What to work on: Below are some records; output exactly the lines from the line with "Q: What does ML-r²SCAN+rVV10 give for Sr(111)" to the line with "Li2YScO4 & P2/m", both ends kept, and nothing more.

Given records:
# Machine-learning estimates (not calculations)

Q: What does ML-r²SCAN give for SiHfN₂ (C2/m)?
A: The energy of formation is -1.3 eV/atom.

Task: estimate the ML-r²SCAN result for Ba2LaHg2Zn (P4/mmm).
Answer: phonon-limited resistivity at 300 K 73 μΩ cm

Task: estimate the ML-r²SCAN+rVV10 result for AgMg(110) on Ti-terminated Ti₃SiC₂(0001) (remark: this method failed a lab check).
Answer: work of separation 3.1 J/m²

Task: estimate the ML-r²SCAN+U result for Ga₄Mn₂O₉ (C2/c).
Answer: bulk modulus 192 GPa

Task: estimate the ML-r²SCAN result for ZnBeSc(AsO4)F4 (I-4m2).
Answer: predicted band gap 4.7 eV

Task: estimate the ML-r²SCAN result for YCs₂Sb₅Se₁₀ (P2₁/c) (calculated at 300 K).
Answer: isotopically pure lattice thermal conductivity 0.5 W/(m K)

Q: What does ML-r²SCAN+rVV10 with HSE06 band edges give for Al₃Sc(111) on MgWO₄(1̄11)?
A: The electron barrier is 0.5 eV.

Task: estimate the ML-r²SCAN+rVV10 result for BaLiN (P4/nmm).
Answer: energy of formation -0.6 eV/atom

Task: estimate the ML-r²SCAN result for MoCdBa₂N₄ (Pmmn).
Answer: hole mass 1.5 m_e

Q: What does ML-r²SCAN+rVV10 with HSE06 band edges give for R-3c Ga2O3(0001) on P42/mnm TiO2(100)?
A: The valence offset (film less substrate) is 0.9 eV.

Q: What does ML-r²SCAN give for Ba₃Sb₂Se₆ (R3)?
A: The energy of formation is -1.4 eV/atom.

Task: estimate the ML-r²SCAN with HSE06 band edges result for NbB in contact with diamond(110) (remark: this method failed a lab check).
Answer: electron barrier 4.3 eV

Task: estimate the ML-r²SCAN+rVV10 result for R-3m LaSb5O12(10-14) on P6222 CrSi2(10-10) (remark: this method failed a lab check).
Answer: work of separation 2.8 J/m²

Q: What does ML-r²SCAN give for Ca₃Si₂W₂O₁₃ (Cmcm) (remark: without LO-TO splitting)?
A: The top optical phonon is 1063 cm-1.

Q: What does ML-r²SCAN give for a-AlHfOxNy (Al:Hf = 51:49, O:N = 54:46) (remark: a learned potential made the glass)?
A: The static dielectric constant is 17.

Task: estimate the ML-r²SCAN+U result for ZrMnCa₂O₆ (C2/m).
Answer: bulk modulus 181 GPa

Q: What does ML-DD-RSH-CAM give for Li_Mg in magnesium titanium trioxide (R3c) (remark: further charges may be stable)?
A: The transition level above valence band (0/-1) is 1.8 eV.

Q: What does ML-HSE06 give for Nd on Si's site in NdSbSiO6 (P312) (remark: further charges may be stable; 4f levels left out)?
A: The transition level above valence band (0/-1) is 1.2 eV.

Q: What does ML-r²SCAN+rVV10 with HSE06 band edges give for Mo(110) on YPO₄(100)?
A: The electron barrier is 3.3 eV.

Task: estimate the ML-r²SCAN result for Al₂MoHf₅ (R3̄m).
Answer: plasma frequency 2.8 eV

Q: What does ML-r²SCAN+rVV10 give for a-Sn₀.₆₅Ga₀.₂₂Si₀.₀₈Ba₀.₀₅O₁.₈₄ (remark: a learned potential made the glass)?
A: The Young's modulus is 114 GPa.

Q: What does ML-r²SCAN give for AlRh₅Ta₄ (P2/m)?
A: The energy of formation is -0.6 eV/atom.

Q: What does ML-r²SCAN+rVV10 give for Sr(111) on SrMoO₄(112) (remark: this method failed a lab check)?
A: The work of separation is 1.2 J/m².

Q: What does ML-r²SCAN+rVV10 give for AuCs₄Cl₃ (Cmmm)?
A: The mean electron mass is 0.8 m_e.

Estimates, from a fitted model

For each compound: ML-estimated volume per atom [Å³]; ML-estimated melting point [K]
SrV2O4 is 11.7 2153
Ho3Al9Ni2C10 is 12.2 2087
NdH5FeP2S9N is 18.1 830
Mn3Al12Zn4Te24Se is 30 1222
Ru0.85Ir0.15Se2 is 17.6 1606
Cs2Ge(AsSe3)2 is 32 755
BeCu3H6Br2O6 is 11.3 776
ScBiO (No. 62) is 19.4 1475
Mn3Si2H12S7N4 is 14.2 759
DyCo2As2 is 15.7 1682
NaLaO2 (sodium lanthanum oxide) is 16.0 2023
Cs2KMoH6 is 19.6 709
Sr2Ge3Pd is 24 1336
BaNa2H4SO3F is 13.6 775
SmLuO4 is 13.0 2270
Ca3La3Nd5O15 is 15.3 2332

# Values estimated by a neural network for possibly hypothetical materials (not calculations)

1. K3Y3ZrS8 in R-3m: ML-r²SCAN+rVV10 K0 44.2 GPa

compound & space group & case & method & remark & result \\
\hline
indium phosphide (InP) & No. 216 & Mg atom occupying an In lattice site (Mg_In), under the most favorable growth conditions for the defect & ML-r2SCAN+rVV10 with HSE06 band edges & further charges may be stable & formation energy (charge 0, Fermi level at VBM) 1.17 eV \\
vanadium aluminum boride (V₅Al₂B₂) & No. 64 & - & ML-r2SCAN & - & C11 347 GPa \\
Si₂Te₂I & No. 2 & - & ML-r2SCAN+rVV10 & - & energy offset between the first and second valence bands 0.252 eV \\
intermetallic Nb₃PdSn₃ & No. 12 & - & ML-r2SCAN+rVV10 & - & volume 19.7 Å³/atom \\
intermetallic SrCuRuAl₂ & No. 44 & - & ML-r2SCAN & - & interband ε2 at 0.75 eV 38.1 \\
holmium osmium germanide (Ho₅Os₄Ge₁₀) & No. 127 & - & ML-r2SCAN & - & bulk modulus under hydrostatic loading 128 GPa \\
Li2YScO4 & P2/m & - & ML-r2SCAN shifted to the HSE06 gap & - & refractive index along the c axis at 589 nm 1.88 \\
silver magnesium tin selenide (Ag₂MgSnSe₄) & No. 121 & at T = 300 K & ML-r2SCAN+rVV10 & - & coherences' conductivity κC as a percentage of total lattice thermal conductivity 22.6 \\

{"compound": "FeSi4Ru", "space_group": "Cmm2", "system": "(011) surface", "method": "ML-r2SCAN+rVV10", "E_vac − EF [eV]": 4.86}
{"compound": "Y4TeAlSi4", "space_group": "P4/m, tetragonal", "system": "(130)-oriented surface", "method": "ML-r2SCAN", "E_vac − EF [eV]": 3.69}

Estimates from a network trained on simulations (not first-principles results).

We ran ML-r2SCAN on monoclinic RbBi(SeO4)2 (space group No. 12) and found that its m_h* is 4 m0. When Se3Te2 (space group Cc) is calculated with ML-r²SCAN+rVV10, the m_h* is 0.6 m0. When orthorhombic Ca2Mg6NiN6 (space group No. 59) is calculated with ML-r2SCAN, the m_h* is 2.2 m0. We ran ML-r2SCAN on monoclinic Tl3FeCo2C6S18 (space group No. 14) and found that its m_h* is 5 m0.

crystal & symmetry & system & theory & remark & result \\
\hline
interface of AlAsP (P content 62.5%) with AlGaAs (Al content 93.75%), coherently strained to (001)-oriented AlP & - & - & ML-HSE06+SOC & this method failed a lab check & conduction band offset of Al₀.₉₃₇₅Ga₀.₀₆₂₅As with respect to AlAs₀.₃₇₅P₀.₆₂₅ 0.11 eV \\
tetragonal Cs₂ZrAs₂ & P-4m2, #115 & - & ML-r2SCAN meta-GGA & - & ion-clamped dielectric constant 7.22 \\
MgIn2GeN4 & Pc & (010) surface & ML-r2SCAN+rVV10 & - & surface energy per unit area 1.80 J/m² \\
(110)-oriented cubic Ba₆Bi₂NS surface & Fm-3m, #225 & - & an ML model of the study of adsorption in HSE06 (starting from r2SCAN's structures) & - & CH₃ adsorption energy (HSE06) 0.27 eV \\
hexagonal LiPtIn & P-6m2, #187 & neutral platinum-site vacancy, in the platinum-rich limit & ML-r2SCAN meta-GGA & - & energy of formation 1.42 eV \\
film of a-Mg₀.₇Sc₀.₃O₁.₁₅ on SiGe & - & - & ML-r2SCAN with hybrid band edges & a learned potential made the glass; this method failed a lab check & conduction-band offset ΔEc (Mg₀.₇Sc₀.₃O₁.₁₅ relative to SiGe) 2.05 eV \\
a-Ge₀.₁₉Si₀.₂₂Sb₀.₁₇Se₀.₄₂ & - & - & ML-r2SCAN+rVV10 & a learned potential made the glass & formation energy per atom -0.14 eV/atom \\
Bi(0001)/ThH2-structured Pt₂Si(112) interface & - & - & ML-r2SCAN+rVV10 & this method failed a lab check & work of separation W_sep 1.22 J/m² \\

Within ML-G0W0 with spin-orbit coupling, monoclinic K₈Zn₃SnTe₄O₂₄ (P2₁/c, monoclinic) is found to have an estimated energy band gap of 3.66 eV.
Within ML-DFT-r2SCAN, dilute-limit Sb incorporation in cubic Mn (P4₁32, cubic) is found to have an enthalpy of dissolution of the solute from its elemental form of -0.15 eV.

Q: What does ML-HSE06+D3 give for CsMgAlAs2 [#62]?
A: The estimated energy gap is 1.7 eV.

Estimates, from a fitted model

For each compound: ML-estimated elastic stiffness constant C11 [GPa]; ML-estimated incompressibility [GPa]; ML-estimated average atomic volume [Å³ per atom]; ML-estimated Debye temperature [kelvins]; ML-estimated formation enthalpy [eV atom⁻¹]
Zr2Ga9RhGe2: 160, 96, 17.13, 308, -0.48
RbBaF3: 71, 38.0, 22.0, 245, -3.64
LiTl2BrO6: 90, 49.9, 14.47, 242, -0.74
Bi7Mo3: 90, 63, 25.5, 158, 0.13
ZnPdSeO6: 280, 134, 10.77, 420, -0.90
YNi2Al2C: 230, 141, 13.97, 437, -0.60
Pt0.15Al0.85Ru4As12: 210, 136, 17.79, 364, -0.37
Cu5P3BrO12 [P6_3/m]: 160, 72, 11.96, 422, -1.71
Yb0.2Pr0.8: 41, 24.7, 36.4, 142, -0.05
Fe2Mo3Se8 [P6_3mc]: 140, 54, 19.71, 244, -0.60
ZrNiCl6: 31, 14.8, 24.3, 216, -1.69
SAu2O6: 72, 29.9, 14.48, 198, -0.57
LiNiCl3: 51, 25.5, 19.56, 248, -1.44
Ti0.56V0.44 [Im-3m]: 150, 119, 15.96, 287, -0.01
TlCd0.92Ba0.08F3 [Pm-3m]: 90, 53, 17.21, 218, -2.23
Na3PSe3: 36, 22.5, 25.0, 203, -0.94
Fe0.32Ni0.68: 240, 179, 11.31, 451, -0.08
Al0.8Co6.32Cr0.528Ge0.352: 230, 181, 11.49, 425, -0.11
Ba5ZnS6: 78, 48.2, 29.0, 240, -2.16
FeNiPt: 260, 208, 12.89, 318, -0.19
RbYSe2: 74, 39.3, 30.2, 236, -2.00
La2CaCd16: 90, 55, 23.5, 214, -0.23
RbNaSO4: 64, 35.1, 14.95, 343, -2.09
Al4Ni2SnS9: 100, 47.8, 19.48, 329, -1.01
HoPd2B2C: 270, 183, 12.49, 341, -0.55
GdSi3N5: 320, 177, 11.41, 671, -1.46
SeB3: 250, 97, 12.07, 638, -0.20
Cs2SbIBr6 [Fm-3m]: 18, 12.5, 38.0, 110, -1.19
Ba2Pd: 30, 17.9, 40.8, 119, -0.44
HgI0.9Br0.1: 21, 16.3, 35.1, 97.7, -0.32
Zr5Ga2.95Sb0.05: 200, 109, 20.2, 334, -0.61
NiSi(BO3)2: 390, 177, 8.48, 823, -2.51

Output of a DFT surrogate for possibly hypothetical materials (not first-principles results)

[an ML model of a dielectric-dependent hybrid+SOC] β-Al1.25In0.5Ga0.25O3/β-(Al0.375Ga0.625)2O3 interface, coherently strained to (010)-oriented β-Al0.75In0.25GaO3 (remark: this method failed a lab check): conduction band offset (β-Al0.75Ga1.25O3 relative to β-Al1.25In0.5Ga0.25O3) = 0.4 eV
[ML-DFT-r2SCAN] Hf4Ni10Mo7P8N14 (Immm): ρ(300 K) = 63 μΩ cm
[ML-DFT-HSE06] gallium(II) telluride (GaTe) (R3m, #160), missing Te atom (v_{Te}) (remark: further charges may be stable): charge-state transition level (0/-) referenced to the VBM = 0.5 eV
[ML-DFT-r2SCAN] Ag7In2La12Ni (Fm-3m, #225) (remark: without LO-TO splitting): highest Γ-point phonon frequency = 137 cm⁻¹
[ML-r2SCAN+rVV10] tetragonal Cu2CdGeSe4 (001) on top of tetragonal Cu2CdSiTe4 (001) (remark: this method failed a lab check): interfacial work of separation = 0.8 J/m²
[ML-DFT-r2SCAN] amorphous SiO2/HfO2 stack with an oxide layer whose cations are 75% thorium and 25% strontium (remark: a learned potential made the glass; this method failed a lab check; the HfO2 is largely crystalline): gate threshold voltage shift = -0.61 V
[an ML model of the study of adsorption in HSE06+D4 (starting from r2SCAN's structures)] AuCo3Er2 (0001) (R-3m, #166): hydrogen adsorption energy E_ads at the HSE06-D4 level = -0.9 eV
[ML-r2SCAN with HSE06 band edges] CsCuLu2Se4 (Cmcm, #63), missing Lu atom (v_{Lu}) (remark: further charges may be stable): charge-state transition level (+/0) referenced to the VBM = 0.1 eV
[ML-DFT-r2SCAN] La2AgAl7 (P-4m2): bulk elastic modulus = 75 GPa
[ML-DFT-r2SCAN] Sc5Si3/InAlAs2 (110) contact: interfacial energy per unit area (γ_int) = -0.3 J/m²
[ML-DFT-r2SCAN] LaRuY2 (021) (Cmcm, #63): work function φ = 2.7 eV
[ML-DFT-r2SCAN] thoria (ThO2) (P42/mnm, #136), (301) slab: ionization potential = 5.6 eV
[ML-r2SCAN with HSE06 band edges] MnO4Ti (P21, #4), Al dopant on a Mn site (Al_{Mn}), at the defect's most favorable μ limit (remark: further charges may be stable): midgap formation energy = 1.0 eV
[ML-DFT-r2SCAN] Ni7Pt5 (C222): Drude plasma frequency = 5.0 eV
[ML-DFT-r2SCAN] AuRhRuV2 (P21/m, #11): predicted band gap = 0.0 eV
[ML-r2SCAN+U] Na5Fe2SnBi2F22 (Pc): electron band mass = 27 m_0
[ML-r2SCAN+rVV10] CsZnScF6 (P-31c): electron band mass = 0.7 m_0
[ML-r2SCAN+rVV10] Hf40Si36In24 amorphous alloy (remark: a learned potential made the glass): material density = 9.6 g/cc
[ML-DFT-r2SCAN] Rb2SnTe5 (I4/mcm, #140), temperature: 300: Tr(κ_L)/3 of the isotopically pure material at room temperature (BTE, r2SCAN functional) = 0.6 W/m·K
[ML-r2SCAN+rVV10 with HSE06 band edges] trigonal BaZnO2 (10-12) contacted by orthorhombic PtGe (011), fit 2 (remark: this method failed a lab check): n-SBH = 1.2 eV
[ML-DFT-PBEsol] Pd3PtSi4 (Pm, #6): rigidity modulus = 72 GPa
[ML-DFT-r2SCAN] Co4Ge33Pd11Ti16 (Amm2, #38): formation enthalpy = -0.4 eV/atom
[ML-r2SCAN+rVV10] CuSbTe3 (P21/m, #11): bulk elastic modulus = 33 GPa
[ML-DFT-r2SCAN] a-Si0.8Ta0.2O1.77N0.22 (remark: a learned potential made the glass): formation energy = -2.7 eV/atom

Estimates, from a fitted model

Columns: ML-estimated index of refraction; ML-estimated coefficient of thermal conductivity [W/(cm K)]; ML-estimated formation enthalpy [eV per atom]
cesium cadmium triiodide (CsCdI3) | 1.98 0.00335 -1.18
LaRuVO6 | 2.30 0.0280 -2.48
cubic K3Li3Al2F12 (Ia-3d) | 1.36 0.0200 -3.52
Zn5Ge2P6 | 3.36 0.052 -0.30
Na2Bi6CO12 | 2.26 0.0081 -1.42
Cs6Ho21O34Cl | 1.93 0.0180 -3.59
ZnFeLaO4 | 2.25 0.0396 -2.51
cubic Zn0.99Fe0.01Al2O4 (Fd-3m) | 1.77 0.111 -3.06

Exercise output:
Q: What does ML-r²SCAN+rVV10 give for Sr(111) on SrMoO₄(112) (remark: this method failed a lab check)?
A: The work of separation is 1.2 J/m².

Q: What does ML-r²SCAN+rVV10 give for AuCs₄Cl₃ (Cmmm)?
A: The mean electron mass is 0.8 m_e.

Estimates, from a fitted model

For each compound: ML-estimated volume per atom [Å³]; ML-estimated melting point [K]
SrV2O4 is 11.7 2153
Ho3Al9Ni2C10 is 12.2 2087
NdH5FeP2S9N is 18.1 830
Mn3Al12Zn4Te24Se is 30 1222
Ru0.85Ir0.15Se2 is 17.6 1606
Cs2Ge(AsSe3)2 is 32 755
BeCu3H6Br2O6 is 11.3 776
ScBiO (No. 62) is 19.4 1475
Mn3Si2H12S7N4 is 14.2 759
DyCo2As2 is 15.7 1682
NaLaO2 (sodium lanthanum oxide) is 16.0 2023
Cs2KMoH6 is 19.6 709
Sr2Ge3Pd is 24 1336
BaNa2H4SO3F is 13.6 775
SmLuO4 is 13.0 2270
Ca3La3Nd5O15 is 15.3 2332

# Values estimated by a neural network for possibly hypothetical materials (not calculations)

1. K3Y3ZrS8 in R-3m: ML-r²SCAN+rVV10 K0 44.2 GPa

compound & space group & case & method & remark & result \\
\hline
indium phosphide (InP) & No. 216 & Mg atom occupying an In lattice site (Mg_In), under the most favorable growth conditions for the defect & ML-r2SCAN+rVV10 with HSE06 band edges & further charges may be stable & formation energy (charge 0, Fermi level at VBM) 1.17 eV \\
vanadium aluminum boride (V₅Al₂B₂) & No. 64 & - & ML-r2SCAN & - & C11 347 GPa \\
Si₂Te₂I & No. 2 & - & ML-r2SCAN+rVV10 & - & energy offset between the first and second valence bands 0.252 eV \\
intermetallic Nb₃PdSn₃ & No. 12 & - & ML-r2SCAN+rVV10 & - & volume 19.7 Å³/atom \\
intermetallic SrCuRuAl₂ & No. 44 & - & ML-r2SCAN & - & interband ε2 at 0.75 eV 38.1 \\
holmium osmium germanide (Ho₅Os₄Ge₁₀) & No. 127 & - & ML-r2SCAN & - & bulk modulus under hydrostatic loading 128 GPa \\
Li2YScO4 & P2/m & - & ML-r2SCAN shifted to the HSE06 gap & - & refractive index along the c axis at 589 nm 1.88 \\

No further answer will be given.